▸ What you have to do: Lines outside the range are not wanted. Give again exactly the lines between the line holding "20. SrCuCr2O8 in" and the line holding "22. PbBrCl in", inclusive, from the listing below.
***** Records for the exercise *****
1. NaNpCl6 in C2/m: r²SCAN+rVV10 shifted to the HSE06 gap refractive index at 589 nm (perpendicular to the bc plane) 1.93, refractive index at 589 nm (along b) 1.96, refractive index at 589 nm (along c) 1.97
2. Li2CeHgSe4 in P2/m: r²SCAN shifted to the HSE06 gap refractive index at 589 nm (at 17° from a) 2.73, refractive index at 589 nm (at 38° from c) 3.34, refractive index at 589 nm (along b) 3.56
3. C16H12N4S2 in P-1: r²SCAN+rVV10 shifted to the HSE06 gap refractive index at 589 nm (at 31° from a) 1.70, refractive index at 589 nm (at 23° from b) 2.28, refractive index at 589 nm (at 32° from c) 2.45
4. Zn2(AsO4)(OH) in P-1: r²SCAN shifted to the HSE06 gap refractive index at 589 nm (at 48° from c) 1.74, refractive index at 589 nm (at 22° from b) 1.77, refractive index at 589 nm (at 41° from a) 1.77
5. RbPoS3 in P-1: r²SCAN+rVV10 shifted to the HSE06 gap refractive index at 589 nm (at 19° from a) 2.50, refractive index at 589 nm (at 33° from c) 3.09, refractive index at 589 nm (at 25° from b) 3.22
6. KRhTeO6 in P312: r²SCAN shifted to the HSE06 gap refractive index at 589 nm (across c) 2.14, refractive index at 589 nm (along c) 2.12
7. Ag3Bi3ZrSe8 in R-3m: r²SCAN shifted to the HSE06 gap + SOC refractive index at 589 nm (across c) 4.74, refractive index at 589 nm (along c) 4.98
8. ordered KNa0.5Li0.5O in Ibam: r²SCAN shifted to the HSE06 gap refractive index at 589 nm (along a) 1.72, refractive index at 589 nm (along b) 1.73, refractive index at 589 nm (along c) 1.70
9. Rb4LiPu3O12 in Fmm2: r²SCAN shifted to the HSE06 gap refractive index at 589 nm (along a) 2.36, refractive index at 589 nm (along b) 2.25, refractive index at 589 nm (along c) 2.21
10. PH4I in P4/nmm: r²SCAN+rVV10 shifted to the HSE06 gap refractive index at 589 nm (across c) 2.10, refractive index at 589 nm (along c) 2.13
11. RaThSb2 in R-3m: r²SCAN+rVV10 shifted to the HSE06 gap refractive index at 589 nm (across c) 3.46, refractive index at 589 nm (along c) 3.14
12. Nd2OSeF2 in P63/m: r²SCAN shifted to the HSE06 gap refractive index at 589 nm (across c) 2.16, refractive index at 589 nm (along c) 2.28
13. Na4CuAgP2 in C2/m: r²SCAN shifted to the HSE06 gap refractive index at 589 nm (perpendicular to the ab plane) 3.29, refractive index at 589 nm (along b) 2.81, refractive index at 589 nm (along a) 3.81
14. Cs3PaSn2S6 in C2/m: r²SCAN+rVV10 shifted to the HSE06 gap refractive index at 589 nm (perpendicular to the ab plane) 2.42, refractive index at 589 nm (along b) 2.79, refractive index at 589 nm (along a) 2.80
15. CeAc2N3 in Cmc21: r²SCAN shifted to the HSE06 gap refractive index at 589 nm (along a) 2.08, refractive index at 589 nm (along b) 1.98, refractive index at 589 nm (along c) 2.06
16. Cs4Au2O in C2/m: r²SCAN shifted to the HSE06 gap refractive index at 589 nm (at 18° from a) 2.23, refractive index at 589 nm (along b) 2.26, refractive index at 589 nm (at 43° from c) 2.35
17. Cs2NaIF6 in P-1: r²SCAN shifted to the HSE06 gap refractive index at 589 nm (at 14° from c) 1.49, refractive index at 589 nm (at 11° from b) 1.65, refractive index at 589 nm (at 13° from a) 1.65
18. IrSbAs in P21/c: r²SCAN shifted to the HSE06 gap refractive index at 589 nm (along b) 4.79, refractive index at 589 nm (at 20° from c) 4.86, refractive index at 589 nm (at 44° from a) 5.08
19. CaMg2(SO4)3 in P63/m: r²SCAN shifted to the HSE06 gap refractive index at 589 nm (across c) 1.58, refractive index at 589 nm (along c) 1.60
20. SrCuCr2O8 in P-1: r²SCAN shifted to the HSE06 gap refractive index at 589 nm (at 36° from c) 2.15, refractive index at 589 nm (at 53° from a) 2.23, refractive index at 589 nm (at 22° from b) 2.28
21. Na2ScInSi4O12 in C2: r²SCAN shifted to the HSE06 gap refractive index at 589 nm (along c) 1.67, refractive index at 589 nm (along b) 1.68, refractive index at 589 nm (perpendicular to the bc plane) 1.69
22. PbBrCl in R-3m: r²SCAN+rVV10 shifted to the HSE06 gap refractive index at 589 nm (across c) 2.24, refractive index at 589 nm (along c) 2.12
23. Al4SnSe7 in Pmn21: r²SCAN+rVV10 shifted to the HSE06 gap refractive index at 589 nm (along a) 2.58, refractive index at 589 nm (along b) 2.56, refractive index at 589 nm (along c) 2.64
24. Na2V3Br8 in R-3m: r²SCAN+U+rVV10 shifted to the HSE06 gap refractive index at 589 nm (across c) 1.88, refractive index at 589 nm (along c) 1.86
*****
▸ Solution:
20. SrCuCr2O8 in P-1: r²SCAN shifted to the HSE06 gap refractive index at 589 nm (at 36° from c) 2.15, refractive index at 589 nm (at 53° from a) 2.23, refractive index at 589 nm (at 22° from b) 2.28
21. Na2ScInSi4O12 in C2: r²SCAN shifted to the HSE06 gap refractive index at 589 nm (along c) 1.67, refractive index at 589 nm (along b) 1.68, refractive index at 589 nm (perpendicular to the bc plane) 1.69
22. PbBrCl in R-3m: r²SCAN+rVV10 shifted to the HSE06 gap refractive index at 589 nm (across c) 2.24, refractive index at 589 nm (along c) 2.12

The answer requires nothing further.